Say how many lines in the material below include "parameter". The answer is the number alone.

·····

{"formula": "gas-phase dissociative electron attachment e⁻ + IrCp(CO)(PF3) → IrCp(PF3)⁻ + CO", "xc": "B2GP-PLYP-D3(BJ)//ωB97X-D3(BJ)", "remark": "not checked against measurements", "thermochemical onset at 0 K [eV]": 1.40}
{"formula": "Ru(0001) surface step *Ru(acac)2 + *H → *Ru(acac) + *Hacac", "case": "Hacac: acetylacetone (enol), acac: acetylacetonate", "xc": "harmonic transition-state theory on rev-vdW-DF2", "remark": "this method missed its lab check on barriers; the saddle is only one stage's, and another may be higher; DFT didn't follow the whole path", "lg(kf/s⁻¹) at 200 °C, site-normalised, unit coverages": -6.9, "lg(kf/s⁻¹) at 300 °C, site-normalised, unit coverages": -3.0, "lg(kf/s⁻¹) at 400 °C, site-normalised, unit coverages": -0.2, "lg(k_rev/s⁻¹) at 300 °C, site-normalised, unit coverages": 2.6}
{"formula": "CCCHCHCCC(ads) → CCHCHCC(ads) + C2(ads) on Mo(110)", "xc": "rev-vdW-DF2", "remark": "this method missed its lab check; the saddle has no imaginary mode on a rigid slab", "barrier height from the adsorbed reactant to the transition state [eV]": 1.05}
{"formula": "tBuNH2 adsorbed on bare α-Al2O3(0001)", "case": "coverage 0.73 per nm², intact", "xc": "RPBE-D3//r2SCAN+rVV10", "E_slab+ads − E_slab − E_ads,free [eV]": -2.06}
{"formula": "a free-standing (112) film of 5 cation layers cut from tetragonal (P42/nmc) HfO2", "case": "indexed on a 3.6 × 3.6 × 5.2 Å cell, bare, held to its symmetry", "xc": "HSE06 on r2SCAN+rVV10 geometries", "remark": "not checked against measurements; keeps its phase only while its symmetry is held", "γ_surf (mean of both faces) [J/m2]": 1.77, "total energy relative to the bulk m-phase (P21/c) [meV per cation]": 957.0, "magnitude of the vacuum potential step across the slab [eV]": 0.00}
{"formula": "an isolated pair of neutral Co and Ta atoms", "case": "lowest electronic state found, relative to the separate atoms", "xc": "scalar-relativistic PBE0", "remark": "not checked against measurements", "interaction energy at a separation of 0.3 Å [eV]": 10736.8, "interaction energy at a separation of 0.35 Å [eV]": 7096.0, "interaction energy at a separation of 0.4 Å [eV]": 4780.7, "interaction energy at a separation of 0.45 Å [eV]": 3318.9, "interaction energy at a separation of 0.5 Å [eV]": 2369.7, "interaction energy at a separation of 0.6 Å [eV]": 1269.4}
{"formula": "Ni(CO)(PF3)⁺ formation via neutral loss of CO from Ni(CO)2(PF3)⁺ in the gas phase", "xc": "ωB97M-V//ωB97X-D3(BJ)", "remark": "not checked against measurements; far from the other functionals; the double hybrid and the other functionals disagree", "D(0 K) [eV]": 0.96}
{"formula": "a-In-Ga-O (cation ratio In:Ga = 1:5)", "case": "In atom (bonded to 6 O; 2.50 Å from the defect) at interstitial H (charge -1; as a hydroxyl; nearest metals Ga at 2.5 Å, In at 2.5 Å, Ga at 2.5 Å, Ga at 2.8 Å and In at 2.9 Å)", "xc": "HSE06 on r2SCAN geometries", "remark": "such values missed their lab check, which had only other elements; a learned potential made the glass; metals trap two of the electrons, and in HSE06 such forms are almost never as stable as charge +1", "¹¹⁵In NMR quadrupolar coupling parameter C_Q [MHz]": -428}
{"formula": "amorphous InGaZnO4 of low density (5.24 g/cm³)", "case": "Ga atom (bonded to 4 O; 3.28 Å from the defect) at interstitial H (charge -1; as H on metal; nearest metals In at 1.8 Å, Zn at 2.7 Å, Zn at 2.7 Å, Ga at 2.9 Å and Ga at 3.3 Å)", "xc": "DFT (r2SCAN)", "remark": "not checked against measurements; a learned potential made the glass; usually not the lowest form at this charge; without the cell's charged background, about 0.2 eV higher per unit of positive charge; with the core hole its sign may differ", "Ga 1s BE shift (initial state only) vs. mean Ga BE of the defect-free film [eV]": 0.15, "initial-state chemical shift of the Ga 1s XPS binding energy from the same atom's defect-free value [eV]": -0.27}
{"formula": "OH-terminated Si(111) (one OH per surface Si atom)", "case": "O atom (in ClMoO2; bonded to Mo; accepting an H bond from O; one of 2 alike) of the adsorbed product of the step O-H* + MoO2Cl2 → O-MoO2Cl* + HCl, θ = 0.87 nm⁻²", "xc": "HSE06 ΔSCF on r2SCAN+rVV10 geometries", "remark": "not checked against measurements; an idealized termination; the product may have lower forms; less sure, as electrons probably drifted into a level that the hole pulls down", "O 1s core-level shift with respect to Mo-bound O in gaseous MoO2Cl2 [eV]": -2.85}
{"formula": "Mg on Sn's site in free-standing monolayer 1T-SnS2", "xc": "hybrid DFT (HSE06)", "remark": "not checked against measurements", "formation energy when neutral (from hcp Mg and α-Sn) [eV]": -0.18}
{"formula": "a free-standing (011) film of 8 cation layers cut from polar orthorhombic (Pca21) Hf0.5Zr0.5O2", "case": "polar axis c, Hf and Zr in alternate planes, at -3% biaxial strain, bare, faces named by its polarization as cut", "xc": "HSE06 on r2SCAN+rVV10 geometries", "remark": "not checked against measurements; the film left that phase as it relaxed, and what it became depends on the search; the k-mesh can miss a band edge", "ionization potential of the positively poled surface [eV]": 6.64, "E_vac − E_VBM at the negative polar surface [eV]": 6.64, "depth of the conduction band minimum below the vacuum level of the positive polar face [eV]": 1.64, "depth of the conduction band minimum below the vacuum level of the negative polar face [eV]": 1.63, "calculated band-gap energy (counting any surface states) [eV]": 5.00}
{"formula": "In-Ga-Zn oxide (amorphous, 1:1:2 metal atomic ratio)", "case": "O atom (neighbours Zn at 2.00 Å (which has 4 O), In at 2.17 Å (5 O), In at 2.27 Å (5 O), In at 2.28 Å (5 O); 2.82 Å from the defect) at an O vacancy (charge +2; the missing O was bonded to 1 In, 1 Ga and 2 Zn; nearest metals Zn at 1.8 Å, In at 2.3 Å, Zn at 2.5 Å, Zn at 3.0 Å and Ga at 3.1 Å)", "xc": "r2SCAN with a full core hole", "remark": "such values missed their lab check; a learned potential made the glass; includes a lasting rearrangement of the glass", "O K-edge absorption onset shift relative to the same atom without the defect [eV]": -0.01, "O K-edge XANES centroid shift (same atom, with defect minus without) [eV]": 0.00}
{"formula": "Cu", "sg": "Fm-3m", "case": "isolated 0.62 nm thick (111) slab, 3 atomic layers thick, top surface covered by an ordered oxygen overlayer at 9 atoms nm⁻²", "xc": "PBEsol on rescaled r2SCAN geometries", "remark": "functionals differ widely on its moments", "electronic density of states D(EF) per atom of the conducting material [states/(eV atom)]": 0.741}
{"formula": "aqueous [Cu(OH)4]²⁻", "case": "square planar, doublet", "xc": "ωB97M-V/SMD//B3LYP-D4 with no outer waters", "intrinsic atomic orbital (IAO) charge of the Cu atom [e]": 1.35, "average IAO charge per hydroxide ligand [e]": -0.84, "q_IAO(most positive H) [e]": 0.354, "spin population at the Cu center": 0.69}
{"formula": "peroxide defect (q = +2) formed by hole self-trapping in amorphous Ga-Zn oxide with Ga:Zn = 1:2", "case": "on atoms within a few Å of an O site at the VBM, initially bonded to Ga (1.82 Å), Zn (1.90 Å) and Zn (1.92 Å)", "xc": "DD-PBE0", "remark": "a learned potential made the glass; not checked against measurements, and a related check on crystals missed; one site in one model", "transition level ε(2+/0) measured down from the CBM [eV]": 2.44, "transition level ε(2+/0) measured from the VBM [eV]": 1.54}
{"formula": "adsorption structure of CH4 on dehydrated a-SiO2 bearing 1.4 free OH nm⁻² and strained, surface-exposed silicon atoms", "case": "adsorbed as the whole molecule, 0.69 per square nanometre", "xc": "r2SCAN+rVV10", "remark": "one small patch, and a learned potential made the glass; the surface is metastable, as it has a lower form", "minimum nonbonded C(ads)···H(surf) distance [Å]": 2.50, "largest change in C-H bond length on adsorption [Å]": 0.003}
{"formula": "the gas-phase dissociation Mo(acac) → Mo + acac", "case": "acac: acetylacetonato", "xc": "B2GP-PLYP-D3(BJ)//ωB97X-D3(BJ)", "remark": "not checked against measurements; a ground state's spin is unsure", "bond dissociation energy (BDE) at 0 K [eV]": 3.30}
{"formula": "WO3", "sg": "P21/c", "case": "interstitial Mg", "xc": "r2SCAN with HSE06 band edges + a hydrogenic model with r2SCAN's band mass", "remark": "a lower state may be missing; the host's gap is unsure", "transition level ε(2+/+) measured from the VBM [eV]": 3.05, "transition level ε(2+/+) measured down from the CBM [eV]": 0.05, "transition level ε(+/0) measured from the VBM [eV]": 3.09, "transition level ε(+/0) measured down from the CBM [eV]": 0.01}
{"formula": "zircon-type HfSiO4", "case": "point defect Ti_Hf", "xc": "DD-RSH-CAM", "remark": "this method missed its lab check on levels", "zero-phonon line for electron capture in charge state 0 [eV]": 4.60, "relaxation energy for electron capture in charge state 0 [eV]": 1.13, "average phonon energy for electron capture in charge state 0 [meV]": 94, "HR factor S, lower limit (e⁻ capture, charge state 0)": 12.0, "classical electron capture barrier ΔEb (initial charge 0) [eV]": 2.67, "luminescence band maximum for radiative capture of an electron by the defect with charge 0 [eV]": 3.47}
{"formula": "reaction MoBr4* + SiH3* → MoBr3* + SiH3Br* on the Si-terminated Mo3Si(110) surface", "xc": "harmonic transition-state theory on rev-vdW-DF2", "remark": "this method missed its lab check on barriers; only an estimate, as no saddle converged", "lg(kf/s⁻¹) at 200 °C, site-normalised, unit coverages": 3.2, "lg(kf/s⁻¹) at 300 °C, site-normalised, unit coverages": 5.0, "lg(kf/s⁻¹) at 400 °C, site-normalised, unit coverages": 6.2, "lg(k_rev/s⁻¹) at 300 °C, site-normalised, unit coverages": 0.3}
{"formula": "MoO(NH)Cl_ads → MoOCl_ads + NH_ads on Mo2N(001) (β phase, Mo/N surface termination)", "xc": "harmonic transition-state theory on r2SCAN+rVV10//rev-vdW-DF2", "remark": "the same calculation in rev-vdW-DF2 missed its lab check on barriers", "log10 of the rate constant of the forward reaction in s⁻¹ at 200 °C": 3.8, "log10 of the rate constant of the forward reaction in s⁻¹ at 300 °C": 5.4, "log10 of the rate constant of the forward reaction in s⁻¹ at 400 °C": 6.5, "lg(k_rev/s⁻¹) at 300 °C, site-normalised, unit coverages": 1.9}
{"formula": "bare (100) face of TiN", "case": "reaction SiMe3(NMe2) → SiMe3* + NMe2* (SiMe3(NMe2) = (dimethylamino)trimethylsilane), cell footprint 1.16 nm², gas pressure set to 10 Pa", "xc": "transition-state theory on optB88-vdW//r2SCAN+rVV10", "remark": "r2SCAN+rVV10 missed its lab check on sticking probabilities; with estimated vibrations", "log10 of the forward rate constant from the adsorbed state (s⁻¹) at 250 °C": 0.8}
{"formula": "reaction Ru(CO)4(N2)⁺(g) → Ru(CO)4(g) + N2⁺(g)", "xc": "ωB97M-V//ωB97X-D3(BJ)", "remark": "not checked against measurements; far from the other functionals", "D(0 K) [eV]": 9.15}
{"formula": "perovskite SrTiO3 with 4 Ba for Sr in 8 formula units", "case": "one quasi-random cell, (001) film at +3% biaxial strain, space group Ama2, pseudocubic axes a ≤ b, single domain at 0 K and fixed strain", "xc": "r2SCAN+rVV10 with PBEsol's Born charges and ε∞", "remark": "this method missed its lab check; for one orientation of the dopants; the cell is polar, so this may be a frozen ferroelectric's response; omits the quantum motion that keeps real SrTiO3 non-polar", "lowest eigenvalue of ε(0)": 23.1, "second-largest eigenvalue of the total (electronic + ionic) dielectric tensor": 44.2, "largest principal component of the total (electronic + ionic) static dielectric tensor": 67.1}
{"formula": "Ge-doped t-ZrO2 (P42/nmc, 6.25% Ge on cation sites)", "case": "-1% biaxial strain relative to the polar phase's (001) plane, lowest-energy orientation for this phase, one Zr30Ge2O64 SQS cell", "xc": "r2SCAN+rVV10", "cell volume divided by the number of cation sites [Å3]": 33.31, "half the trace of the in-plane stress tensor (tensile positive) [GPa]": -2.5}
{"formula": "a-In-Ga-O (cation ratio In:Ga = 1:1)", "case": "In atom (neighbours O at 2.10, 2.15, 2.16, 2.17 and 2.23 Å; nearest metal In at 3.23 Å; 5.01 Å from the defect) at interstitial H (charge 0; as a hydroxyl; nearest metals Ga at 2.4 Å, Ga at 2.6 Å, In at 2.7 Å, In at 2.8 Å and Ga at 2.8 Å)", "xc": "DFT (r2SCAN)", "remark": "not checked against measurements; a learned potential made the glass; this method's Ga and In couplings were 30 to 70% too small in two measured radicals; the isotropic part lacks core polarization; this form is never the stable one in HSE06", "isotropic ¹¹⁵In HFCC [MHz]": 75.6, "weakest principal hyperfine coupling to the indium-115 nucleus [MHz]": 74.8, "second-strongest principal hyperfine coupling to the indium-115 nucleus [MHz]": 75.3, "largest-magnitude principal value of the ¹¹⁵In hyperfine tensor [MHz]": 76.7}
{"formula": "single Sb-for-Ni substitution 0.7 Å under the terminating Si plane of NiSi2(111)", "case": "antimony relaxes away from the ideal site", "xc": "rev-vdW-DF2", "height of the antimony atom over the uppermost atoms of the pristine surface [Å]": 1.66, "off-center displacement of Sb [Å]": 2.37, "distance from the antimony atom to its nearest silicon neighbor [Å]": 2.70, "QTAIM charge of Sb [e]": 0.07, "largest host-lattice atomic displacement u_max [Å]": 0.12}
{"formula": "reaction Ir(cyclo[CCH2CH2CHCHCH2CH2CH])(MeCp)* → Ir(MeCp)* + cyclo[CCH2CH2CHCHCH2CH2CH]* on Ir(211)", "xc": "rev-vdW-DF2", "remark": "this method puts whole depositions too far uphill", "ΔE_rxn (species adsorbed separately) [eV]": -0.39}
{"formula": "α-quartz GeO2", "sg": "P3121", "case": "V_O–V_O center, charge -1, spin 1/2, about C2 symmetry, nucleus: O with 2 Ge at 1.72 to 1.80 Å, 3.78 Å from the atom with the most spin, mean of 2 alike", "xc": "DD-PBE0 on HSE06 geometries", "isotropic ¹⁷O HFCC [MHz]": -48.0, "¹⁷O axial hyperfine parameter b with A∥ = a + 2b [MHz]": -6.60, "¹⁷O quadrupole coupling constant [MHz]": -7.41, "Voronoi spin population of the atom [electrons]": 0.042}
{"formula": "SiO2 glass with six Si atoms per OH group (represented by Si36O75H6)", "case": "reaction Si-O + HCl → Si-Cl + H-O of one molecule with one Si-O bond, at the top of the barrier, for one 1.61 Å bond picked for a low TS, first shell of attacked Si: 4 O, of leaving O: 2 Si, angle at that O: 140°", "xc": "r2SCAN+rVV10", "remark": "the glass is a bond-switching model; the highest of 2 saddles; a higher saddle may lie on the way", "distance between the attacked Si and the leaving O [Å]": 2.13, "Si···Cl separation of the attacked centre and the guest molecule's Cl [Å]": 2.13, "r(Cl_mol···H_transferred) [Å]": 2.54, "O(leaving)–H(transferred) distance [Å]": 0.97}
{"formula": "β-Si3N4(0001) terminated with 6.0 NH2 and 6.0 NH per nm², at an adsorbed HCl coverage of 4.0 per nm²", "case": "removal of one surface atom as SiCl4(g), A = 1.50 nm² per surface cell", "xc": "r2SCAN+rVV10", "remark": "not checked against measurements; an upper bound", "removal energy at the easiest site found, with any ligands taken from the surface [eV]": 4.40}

·····

## WORKED SOLUTION
2